#### [Problem description]
Every line of the material that mentions the word "materials" should be copied out.

#### [Input material]
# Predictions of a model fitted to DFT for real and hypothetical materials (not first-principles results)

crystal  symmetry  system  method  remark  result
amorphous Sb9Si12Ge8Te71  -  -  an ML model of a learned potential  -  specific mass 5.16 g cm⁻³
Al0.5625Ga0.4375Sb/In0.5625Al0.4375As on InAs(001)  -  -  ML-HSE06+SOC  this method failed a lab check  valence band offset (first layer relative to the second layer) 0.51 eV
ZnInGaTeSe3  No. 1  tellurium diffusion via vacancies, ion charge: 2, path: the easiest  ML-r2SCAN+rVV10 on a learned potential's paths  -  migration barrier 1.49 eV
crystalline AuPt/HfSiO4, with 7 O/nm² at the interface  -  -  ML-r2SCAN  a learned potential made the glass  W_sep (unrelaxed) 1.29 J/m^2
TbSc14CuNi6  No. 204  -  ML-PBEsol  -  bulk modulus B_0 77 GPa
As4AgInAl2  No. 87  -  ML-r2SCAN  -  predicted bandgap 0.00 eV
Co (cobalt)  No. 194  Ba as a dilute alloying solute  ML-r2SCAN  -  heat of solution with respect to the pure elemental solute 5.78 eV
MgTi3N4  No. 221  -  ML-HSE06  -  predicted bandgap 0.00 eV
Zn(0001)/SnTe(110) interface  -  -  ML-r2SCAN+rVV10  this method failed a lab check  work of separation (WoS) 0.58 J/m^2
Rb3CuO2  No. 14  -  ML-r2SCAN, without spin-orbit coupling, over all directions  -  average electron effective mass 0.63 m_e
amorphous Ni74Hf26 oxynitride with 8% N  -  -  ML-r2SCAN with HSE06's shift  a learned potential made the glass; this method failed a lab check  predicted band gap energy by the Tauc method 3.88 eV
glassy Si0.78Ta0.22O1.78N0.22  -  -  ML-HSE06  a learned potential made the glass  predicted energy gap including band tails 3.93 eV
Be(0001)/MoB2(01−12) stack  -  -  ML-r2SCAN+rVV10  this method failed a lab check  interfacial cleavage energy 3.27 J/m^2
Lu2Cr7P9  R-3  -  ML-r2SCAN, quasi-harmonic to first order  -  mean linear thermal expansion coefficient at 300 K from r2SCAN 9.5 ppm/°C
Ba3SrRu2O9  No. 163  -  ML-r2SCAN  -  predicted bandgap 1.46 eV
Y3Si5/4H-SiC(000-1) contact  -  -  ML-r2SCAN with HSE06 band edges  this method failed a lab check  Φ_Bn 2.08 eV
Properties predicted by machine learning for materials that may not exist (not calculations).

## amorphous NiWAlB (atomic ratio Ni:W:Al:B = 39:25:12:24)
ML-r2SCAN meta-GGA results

...

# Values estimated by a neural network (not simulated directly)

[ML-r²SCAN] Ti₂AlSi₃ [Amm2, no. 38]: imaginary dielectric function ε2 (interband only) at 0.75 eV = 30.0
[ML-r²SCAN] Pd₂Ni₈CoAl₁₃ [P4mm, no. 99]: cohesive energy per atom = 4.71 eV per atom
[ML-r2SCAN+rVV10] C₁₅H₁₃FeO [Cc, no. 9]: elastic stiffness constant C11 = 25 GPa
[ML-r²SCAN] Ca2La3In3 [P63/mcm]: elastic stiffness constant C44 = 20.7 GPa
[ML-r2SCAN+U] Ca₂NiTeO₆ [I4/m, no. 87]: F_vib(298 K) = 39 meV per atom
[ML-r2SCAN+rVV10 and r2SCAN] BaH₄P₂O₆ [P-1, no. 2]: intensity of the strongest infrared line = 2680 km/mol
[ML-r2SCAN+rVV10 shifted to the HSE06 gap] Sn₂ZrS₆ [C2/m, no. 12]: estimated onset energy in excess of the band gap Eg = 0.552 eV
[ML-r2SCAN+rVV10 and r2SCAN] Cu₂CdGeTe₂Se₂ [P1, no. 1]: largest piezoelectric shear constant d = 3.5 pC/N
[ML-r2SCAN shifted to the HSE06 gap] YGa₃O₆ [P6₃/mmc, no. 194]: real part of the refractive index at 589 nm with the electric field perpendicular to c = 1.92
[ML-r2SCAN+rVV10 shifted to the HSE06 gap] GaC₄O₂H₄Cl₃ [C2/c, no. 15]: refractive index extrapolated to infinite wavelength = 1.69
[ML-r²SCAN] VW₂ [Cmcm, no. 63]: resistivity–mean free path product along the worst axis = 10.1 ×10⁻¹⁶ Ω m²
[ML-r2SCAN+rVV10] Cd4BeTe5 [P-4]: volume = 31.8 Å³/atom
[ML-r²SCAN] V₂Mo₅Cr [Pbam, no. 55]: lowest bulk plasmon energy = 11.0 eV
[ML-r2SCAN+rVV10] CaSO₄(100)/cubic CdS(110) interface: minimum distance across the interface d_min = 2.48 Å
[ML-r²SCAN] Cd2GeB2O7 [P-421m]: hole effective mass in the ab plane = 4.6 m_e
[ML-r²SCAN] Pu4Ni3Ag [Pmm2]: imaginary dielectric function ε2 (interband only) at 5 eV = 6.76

--

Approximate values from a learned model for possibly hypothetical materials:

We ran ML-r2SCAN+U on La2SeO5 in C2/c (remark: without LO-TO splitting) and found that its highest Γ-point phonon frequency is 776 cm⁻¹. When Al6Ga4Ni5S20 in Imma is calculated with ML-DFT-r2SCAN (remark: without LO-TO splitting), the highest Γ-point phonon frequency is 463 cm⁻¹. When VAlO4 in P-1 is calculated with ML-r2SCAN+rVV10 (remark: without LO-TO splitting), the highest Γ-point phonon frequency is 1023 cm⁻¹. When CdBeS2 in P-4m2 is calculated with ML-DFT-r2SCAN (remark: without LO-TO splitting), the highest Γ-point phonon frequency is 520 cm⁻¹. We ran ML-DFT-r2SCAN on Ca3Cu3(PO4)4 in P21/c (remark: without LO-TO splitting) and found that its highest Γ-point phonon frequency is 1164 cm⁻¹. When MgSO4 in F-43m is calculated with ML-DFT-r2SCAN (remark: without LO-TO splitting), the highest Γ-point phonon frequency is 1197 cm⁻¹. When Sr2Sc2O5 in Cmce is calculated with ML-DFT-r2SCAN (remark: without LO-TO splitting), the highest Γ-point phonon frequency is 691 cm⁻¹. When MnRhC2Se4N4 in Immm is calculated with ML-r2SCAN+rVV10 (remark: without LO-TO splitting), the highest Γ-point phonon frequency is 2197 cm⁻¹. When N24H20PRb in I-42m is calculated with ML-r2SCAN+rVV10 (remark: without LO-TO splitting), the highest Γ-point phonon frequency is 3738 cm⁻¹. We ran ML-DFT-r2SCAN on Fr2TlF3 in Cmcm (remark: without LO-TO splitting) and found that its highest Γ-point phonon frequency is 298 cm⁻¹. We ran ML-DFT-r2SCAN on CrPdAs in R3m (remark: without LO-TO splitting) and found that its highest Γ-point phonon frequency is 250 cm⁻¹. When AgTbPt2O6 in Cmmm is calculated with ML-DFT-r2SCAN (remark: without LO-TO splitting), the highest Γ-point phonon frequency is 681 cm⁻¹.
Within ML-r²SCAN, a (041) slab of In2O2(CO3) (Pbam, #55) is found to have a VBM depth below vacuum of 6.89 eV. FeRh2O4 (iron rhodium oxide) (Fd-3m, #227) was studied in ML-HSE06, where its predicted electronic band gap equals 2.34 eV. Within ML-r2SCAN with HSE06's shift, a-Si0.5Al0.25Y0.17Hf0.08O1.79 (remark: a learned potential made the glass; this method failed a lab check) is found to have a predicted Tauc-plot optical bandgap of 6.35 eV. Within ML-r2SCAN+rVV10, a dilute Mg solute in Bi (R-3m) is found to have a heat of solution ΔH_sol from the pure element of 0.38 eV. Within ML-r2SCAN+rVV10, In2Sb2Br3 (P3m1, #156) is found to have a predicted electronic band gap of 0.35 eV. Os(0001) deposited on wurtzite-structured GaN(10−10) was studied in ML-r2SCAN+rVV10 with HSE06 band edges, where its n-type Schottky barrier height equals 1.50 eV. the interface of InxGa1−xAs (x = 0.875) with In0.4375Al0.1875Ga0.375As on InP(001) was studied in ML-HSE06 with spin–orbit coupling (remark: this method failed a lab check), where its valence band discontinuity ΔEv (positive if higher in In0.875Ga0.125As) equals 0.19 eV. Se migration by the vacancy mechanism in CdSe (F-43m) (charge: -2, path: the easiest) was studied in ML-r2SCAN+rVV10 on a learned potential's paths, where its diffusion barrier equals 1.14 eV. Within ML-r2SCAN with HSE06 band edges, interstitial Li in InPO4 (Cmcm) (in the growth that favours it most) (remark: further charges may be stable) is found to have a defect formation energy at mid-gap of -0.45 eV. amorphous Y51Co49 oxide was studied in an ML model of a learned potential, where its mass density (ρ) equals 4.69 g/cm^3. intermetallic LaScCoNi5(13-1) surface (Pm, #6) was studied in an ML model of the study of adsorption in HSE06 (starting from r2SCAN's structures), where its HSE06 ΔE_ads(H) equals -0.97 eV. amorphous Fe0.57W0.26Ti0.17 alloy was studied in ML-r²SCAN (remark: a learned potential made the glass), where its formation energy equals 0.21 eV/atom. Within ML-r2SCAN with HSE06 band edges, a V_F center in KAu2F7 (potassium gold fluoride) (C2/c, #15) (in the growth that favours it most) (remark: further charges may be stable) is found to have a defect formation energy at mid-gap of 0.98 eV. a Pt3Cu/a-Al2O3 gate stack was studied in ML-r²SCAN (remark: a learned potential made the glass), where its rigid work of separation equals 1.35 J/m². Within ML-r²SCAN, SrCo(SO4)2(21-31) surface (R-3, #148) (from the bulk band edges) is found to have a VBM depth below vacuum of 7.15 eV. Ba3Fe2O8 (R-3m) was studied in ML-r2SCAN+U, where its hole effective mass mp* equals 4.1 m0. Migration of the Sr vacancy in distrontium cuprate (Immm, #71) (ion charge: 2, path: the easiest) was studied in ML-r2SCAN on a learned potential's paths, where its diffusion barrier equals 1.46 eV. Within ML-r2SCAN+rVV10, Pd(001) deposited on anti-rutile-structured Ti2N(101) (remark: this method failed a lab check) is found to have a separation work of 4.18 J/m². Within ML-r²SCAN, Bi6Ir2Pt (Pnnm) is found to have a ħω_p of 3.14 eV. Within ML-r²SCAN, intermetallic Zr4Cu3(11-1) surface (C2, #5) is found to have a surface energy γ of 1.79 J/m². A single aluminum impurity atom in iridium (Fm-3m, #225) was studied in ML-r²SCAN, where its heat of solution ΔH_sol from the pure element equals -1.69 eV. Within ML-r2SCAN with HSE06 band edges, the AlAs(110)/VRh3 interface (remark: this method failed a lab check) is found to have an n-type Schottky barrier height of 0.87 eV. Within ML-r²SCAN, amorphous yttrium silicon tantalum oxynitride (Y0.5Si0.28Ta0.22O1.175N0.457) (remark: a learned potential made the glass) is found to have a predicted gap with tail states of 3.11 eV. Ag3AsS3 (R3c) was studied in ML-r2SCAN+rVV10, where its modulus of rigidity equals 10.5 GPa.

#### [Result for this exercise]
# Predictions of a model fitted to DFT for real and hypothetical materials (not first-principles results)
Properties predicted by machine learning for materials that may not exist (not calculations).
Approximate values from a learned model for possibly hypothetical materials:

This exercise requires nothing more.